• REQUIREMENT
If a line in the data below includes the string "monoclinic", please return a copy of it.

☆ ☆ ☆ ☆

Estimated by a model fitted to DFT

ML-predicted r2SCAN predicts that Cu(i) with charge 0 in zinc-blende BAs has a migration barrier of 1.07 eV.
ML-estimated HSE06 predicts that H at an interstitial site as a nearest neighbour of an extra C atom between lattice sites in Hf0.5Zr0.5O2 in hafnia's polar orthorhombic form, with Hf and Zr in alternate (001) planes has a binding energy of the pair in charge state +1 of 0.64 eV.
ML-predicted HSE06 predicts that a complex of Fe replacing an In atom and an extra, interstitial Cu atom in CuAu-type InGaAs2 (an ordered alloy) (remark: shallow levels aren't counted) has a thermodynamic +1/0 level above the valence band of 0.05 eV.
estimated HSE06 gives substitutional Ag on the C sublattice next to Re substituting for Si in 3C-SiC (remark: shallow levels aren't counted) a ε(+2/+1) referenced to the valence band edge of 0.7 eV.
surrogate r2SCAN predicts that O_int [0] in C in Fd-3m (diamond-cubic) has a migration barrier of 3.35 eV.
surrogate HSE06 gives a nearest-neighbor pair of a Na_i interstitial and In on the Zr site in monoclinic ZrO2 a binding energy for all-neutral constituents of 4.99 eV.
ML-predicted HSE06 predicts that one Ta atom in place of a host Si atom and Y on the Si sublattice on neighbouring sites in zircon, ZrSiO4 has a binding energy in the neutral charge state of 4.82 eV.
ML-HSE06 gives C on Hf's site next to Sn on Hf's site in monoclinic HfO2 in P21/c (remark: shallow levels aren't counted) a thermodynamic charge transition level (+2/+1) from the valence band of 0.46 eV.
ML-r2SCAN predicts that Co(i)^0 in TiO2 in P42/mnm (rutile) has a diffusion barrier of 0.5 eV.
ML-estimated HSE06 gives substitutional Ge on the Zn site adjacent to a vacant S site in zinc-blende ZnS a binding energy (positive if they attract) (Ge_Zn(0) + v_S(0) → Ge_Zn–v_S(0)) of 1.23 eV.
ML-predicted HSE06 gives Be occupying one Si site in the first coordination shell of F substituting for O in orthorhombic Si2N2O an association energy for Be_Si(-2) + F_O(-1) → Be_Si–F_O(-3) of -1.23 eV.
surrogate r2SCAN predicts that interstitially diffusing Pd in charge state +2 in YOF (rhombohedral) has a kinetic barrier to long-range diffusion of 1.92 eV.
ML-predicted HSE06 predicts that Si at an interstitial site next to one P atom in place of a host O atom in α-quartz SiO2 has a binding energy with pair and constituents neutral of 3.33 eV.
ML-estimated HSE06 gives the N_i defect in the first coordination shell of the Y_Ga substitutional defect in wurtzite GaN in P63mc a charge-conserving binding energy for Y_Ga(0) + N_i(+1) → Y_Ga–N_i(+1) of 0.03 eV.
estimated HSE06 gives a complex of chlorine in place of one phosphorus atom and gallium on the phosphorus site in zinc-blende InP in F-43m a binding energy of the pair in charge state +2 of 0.32 eV.
ML-estimated HSE06 predicts that an iron interstitial beside substitutional carbon on the tungsten sublattice in 2H-WSe2 has an energy gain upon C_W(-1) + Fe_i(+1) → C_W–Fe_i(0) of 1.82 eV.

☆ ☆ ☆ ☆

• ANSWER BOX
surrogate HSE06 gives a nearest-neighbor pair of a Na_i interstitial and In on the Zr site in monoclinic ZrO2 a binding energy for all-neutral constituents of 4.99 eV.
ML-HSE06 gives C on Hf's site next to Sn on Hf's site in monoclinic HfO2 in P21/c (remark: shallow levels aren't counted) a thermodynamic charge transition level (+2/+1) from the valence band of 0.46 eV.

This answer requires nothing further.